> [About this exercise]:
Where does the word "manganese" show up in the records? Copy every line that has it.

(Dataset items)
TiMnNi4Cu3Al5 (space group R3m), (11-20) surface by r2SCAN meta-GGA (remark: on (11−20), N next to Cu and Ti, H to Ni and Ti) => energy of NH3's fragments side by side in r2SCAN -1.40 eV
barium strontium arsenide BaSr2As2 (space group P-3m1), (01-11) surface by r2SCAN meta-GGA (remark: on (01−11), N next to Sr, H to As) => energy of NH3's fragments side by side in r2SCAN -0.23 eV
Ge1 O2 Pb1 Sr6 (space group Fm-3m), (110) surface by r2SCAN meta-GGA (remark: on (110), N next to Sr, H to O) => energy of NH3's fragments side by side in r2SCAN -0.98 eV
chromium nickel silicide CrNi14Si (space group Pmmm), (011) surface by r2SCAN meta-GGA (remark: on the CrNi7 side of (011), next to Cr and Ni) => energy of NH3's fragments side by side in r2SCAN -1.46 eV
Ca3Ag3Zn8 (space group Immm), (123) surface by r2SCAN meta-GGA (remark: on (123), N next to Ca and Zn, H to Ag, Ca and Zn) => energy of NH3's fragments side by side in r2SCAN -0.99 eV
yttrium gallium telluride Y4GaTe3 (space group P63/mmc), (10-10) surface by r2SCAN meta-GGA (remark: on (10−10), next to Ga and Y) => energy of NH3's fragments side by side in r2SCAN -1.56 eV
Fe3Al3Si2 (space group P-1), (10-1) surface by r2SCAN meta-GGA (remark: on (10−1), N next to Al, H to Al and Fe) => energy of NH3's fragments side by side in r2SCAN -1.48 eV
CrB-type ScSi (space group Cmcm), (010) surface by r2SCAN meta-GGA (remark: on (010), nearest to Sc) => energy of NH3's fragments side by side in r2SCAN -1.17 eV
As3 Sc4 Se1 (space group Cmmm), (010) surface by r2SCAN meta-GGA (remark: on the ScAs side of (010), N next to Sc, H to As) => energy of NH3's fragments side by side in r2SCAN 0.64 eV
intermetallic PrAu2Al2 (space group P4/nmm), (112) surface by r2SCAN meta-GGA (remark: on (112), nearest to Al) => energy of NH3's fragments side by side in r2SCAN -1.84 eV
Al4 As2 Si1 Te1 (space group I-4), (110) surface by r2SCAN meta-GGA (remark: on (110), N next to Al, H to Si) => energy of NH3's fragments side by side in r2SCAN -1.66 eV
HfTi3C3N (space group R3m), (01-18) surface by r2SCAN meta-GGA (remark: on the second side of (01−18), N next to Hf, H to C) => energy of NH3's fragments side by side in r2SCAN -1.01 eV
calcium yttrium gallium arsenide CaYGa2As3 (space group P3m1), (11-20) surface by r2SCAN meta-GGA (remark: on (11−20), N next to Ca and Y, H to As) => energy of NH3's fragments side by side in r2SCAN -1.26 eV
scandium nickel boride Sc3Ni13B2 (space group P6/mmm), (0001) surface by r2SCAN meta-GGA (remark: on the ScNi2 side of (0001), next to Ni and Sc) => energy of NH3's fragments side by side in r2SCAN -1.87 eV
C3 N2 Zr5 (space group R-3m), (10-110) surface by r2SCAN meta-GGA (remark: on (1 0 −1 10), N next to Zr, H to C) => energy of NH3's fragments side by side in r2SCAN -0.69 eV
calcium magnesium germanide CaMgGe (space group Pnma), (101) surface by r2SCAN meta-GGA (remark: on (101), N next to Ca and Mg, H to Ca and Ge) => energy of NH3's fragments side by side in r2SCAN -1.62 eV
C4 N1 Zr5 (space group R-3m), (10-110) surface by r2SCAN meta-GGA (remark: on (1 0 −1 10), N next to Zr, H to C) => energy of NH3's fragments side by side in r2SCAN -0.74 eV
VNi14Si (space group Pmmm), (011) surface by r2SCAN meta-GGA (remark: on the VNi7 side of (011), N next to V, H to Ni) => energy of NH3's fragments side by side in r2SCAN -1.29 eV
As1 K7 S1 Te1 (space group P63mc), (10-10) surface by r2SCAN meta-GGA (remark: on (10−10), N next to K, H to As) => energy of NH3's fragments side by side in r2SCAN -0.57 eV
N8 Nd4 Sm1 Ta2 Tb1 (space group C2), (20-1) surface by r2SCAN meta-GGA (remark: on the Nd2TbTaN3 side of (20−1), N next to Nd, H to N) => energy of NH3's fragments side by side in r2SCAN -1.12 eV
lithium scandium magnesium germanide Li2ScMg15Ge9 (space group F222), (331) surface by r2SCAN meta-GGA (remark: on the ScMg8 side of (331), N next to Sc, H to Ge and Mg) => energy of NH3's fragments side by side in r2SCAN -0.84 eV
titanium nickel silicide TiNi14Si (space group C2/m), (001) surface by r2SCAN meta-GGA (remark: on the TiNi8Si3 side of (001), next to Ni and Ti) => energy of NH3's fragments side by side in r2SCAN -1.72 eV
calcium silver silicide Ca2AgSi3 (space group Fmmm), (111) surface by r2SCAN meta-GGA (remark: on (111), N next to Ag and Ca, H to Si) => energy of NH3's fragments side by side in r2SCAN -0.61 eV
H1 N5 Ti4 (space group I4), (130) surface by r2SCAN meta-GGA (remark: on (130), N next to Ti, H to N) => energy of NH3's fragments side by side in r2SCAN -1.10 eV
manganese aluminum silicide MnAlSi (space group P4/nmm), (111) surface by r2SCAN meta-GGA (remark: on (111), N next to Al and Si, H to Mn) => energy of NH3's fragments side by side in r2SCAN -1.02 eV
beta-FeB (space group Pnma), (210) surface by r2SCAN meta-GGA (remark: on (210), next to B and Fe) => energy of NH3's fragments side by side in r2SCAN -1.33 eV
hafnium tantalum carbide HfTa3C4 (space group Pm-3m), (100) surface by r2SCAN meta-GGA (remark: on the TaC side of (100), N next to Ta, H to C) => energy of NH3's fragments side by side in r2SCAN -0.16 eV
barium zinc oxide Ba3ZnO (space group Cmcm), (010) surface by r2SCAN meta-GGA (remark: on (010), N next to Ba, H to O) => energy of NH3's fragments side by side in r2SCAN -0.30 eV
zinc manganese oxide ZnMnO2 (space group Pna21), (010) surface by r2SCAN meta-GGA (remark: on (010), N next to Mn, H to O) => energy of NH3's fragments side by side in r2SCAN -0.11 eV
Fe4AlSi3 (space group R3), (10-11) surface by r2SCAN meta-GGA (remark: on the FeAl side of (10−11), next to Al and Fe) => energy of NH3's fragments side by side in r2SCAN -1.31 eV
C3 Hf5 N2 (space group R-3m), (10-110) surface by r2SCAN meta-GGA (remark: on (1 0 −1 10), N next to Hf, H to C) => energy of NH3's fragments side by side in r2SCAN -0.81 eV
Co3 Ge3 Mn1 Ti1 W1 (space group Pmn21), (010) surface by r2SCAN meta-GGA (remark: on (010), next to Co and Mn) => energy of NH3's fragments side by side in r2SCAN -1.33 eV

> [Result of the task]:
manganese aluminum silicide MnAlSi (space group P4/nmm), (111) surface by r2SCAN meta-GGA (remark: on (111), N next to Al and Si, H to Mn) => energy of NH3's fragments side by side in r2SCAN -1.02 eV
zinc manganese oxide ZnMnO2 (space group Pna21), (010) surface by r2SCAN meta-GGA (remark: on (010), N next to Mn, H to O) => energy of NH3's fragments side by side in r2SCAN -0.11 eV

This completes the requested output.